▶ REQUIREMENT:
Lines holding the word "directly" must be located in the listing below and copied.

▶ SUPPLIED RECORDS:
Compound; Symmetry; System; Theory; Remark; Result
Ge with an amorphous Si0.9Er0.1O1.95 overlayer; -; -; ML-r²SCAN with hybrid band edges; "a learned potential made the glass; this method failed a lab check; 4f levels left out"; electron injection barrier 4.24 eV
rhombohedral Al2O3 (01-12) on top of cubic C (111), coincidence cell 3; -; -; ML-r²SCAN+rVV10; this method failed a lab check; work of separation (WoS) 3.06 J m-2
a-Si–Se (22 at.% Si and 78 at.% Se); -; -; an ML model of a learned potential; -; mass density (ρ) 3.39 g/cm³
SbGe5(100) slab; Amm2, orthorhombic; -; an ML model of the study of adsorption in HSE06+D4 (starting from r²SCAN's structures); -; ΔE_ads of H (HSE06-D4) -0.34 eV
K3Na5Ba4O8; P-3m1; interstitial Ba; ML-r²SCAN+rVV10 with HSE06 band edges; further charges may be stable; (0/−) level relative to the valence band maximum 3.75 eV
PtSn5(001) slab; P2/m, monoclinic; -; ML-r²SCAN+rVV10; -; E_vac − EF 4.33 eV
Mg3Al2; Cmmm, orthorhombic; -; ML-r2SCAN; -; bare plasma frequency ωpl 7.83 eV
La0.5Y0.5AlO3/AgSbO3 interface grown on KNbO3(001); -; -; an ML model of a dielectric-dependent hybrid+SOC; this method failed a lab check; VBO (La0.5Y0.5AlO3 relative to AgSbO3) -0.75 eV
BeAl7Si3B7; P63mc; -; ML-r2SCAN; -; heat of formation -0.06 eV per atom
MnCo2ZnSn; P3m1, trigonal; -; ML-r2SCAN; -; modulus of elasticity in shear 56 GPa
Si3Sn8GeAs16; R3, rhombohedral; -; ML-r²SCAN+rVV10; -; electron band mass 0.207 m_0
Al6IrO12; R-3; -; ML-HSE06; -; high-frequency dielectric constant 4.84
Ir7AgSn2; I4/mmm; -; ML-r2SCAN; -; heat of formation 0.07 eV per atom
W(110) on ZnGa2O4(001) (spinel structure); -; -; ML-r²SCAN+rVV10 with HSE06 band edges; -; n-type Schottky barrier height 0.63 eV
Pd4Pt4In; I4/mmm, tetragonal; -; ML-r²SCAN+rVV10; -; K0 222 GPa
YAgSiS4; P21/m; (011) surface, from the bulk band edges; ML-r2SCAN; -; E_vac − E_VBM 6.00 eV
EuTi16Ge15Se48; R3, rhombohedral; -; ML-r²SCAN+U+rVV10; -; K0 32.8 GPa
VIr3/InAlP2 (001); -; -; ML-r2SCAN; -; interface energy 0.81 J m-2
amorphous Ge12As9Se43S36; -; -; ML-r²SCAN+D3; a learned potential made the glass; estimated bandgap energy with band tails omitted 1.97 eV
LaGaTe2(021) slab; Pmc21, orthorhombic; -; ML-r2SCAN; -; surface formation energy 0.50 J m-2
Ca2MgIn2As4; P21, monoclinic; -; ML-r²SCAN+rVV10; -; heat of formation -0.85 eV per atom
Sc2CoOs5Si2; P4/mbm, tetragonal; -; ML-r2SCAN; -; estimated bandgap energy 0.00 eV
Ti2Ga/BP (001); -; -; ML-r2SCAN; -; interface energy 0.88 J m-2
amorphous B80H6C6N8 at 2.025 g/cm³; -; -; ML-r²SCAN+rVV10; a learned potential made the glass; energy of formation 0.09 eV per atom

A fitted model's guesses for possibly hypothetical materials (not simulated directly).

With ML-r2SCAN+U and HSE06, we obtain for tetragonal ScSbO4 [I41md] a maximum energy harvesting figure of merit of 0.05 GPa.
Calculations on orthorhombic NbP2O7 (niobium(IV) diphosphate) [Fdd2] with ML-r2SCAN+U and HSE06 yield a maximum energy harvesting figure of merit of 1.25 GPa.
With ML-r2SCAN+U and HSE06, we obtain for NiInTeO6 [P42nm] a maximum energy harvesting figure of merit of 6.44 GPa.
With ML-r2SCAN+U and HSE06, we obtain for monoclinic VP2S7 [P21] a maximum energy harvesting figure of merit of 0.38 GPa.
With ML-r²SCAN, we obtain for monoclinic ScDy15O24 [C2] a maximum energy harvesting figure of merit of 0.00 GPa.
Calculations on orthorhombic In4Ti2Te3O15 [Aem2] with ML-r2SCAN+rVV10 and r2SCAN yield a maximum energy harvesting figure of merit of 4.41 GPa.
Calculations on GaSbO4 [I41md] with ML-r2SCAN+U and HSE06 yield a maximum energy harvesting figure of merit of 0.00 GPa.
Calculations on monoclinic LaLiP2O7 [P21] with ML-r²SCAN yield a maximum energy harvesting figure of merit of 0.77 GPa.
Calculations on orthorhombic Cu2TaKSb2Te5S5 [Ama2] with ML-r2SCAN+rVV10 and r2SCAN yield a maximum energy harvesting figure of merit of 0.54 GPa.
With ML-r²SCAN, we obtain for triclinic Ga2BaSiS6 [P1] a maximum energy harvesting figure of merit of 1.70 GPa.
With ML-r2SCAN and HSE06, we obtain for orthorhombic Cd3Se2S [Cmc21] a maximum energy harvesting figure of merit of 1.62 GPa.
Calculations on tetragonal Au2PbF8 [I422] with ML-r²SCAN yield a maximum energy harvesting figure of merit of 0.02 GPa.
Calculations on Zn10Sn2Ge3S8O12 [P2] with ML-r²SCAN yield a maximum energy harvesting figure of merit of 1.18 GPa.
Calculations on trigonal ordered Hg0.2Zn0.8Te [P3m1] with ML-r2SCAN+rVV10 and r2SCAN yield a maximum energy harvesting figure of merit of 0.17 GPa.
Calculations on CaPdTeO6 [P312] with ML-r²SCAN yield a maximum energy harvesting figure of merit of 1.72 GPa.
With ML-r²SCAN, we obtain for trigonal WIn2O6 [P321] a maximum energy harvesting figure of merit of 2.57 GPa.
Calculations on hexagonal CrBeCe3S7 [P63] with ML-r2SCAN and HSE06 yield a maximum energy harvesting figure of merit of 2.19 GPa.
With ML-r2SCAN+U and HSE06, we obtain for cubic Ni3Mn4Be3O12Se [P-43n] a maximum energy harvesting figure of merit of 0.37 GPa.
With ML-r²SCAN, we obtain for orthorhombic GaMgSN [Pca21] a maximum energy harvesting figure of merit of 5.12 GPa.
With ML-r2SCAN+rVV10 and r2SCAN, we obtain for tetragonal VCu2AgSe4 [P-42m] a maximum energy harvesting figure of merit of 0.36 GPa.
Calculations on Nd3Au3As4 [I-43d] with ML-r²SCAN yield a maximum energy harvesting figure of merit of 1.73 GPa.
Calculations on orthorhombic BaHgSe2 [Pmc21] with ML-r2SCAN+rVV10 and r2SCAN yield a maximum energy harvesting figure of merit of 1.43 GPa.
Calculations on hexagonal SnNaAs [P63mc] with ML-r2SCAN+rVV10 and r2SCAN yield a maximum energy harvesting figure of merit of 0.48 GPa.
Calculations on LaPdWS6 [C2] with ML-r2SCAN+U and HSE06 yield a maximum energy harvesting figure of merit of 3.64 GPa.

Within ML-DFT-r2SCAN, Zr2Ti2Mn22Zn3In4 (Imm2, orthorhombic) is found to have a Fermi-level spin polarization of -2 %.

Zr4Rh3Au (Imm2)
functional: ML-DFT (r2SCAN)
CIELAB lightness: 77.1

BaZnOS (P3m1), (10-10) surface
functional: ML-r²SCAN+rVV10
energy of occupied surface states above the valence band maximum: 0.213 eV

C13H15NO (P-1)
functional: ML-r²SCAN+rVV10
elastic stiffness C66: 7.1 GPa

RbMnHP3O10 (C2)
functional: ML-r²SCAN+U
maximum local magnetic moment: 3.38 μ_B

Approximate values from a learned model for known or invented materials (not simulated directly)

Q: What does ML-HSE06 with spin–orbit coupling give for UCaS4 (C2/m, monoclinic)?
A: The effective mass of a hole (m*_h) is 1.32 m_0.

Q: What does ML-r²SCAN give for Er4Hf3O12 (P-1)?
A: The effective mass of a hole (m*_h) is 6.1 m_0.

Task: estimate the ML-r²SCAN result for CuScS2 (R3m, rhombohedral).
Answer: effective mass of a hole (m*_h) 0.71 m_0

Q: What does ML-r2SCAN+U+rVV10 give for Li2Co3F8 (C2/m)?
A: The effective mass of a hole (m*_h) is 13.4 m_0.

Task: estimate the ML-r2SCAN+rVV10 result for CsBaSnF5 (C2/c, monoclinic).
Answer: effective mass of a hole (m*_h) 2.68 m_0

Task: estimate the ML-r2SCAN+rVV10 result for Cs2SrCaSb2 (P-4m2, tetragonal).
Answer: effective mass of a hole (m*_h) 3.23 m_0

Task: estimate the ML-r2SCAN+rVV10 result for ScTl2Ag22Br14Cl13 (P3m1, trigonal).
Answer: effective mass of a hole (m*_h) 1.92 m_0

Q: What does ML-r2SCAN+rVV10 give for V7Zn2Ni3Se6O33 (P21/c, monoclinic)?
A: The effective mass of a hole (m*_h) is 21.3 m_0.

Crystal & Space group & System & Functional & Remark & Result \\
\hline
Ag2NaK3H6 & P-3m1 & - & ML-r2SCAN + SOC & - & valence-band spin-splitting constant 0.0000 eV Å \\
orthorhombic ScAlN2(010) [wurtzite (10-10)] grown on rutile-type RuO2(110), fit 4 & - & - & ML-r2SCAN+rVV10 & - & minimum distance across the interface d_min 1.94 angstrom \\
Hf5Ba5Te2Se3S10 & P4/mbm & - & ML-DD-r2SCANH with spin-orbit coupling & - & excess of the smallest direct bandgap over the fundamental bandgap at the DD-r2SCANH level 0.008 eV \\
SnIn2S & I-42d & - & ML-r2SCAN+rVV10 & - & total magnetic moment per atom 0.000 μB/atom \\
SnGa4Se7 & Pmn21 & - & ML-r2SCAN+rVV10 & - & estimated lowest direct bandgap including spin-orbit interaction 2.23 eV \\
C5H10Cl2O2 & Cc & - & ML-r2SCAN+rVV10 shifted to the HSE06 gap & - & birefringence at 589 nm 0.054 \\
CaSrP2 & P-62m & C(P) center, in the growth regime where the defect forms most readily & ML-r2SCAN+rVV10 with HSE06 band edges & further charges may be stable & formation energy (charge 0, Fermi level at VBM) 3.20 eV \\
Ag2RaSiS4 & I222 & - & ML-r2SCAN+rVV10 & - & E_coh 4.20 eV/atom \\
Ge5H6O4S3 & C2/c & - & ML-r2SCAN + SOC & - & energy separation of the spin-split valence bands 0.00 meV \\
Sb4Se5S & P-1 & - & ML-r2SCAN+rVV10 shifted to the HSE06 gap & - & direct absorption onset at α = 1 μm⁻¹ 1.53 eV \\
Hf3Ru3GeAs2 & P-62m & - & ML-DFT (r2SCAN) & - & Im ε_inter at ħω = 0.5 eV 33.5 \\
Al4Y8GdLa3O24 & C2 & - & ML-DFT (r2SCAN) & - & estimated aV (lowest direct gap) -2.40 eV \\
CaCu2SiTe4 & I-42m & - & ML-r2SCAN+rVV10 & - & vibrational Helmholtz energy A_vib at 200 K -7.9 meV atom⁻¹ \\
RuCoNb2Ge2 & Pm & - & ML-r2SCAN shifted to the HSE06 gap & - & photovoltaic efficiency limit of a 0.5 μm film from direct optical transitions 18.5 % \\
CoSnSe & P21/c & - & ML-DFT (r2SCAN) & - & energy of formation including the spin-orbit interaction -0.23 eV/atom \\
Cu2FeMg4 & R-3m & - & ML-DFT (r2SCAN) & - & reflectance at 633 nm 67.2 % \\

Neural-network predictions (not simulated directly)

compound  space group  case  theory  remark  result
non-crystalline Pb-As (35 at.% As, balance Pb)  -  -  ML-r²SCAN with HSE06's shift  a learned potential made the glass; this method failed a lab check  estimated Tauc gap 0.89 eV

▶ SOLUTION FOR THIS EXERCISE:
A fitted model's guesses for possibly hypothetical materials (not simulated directly).
Approximate values from a learned model for known or invented materials (not simulated directly)
Neural-network predictions (not simulated directly)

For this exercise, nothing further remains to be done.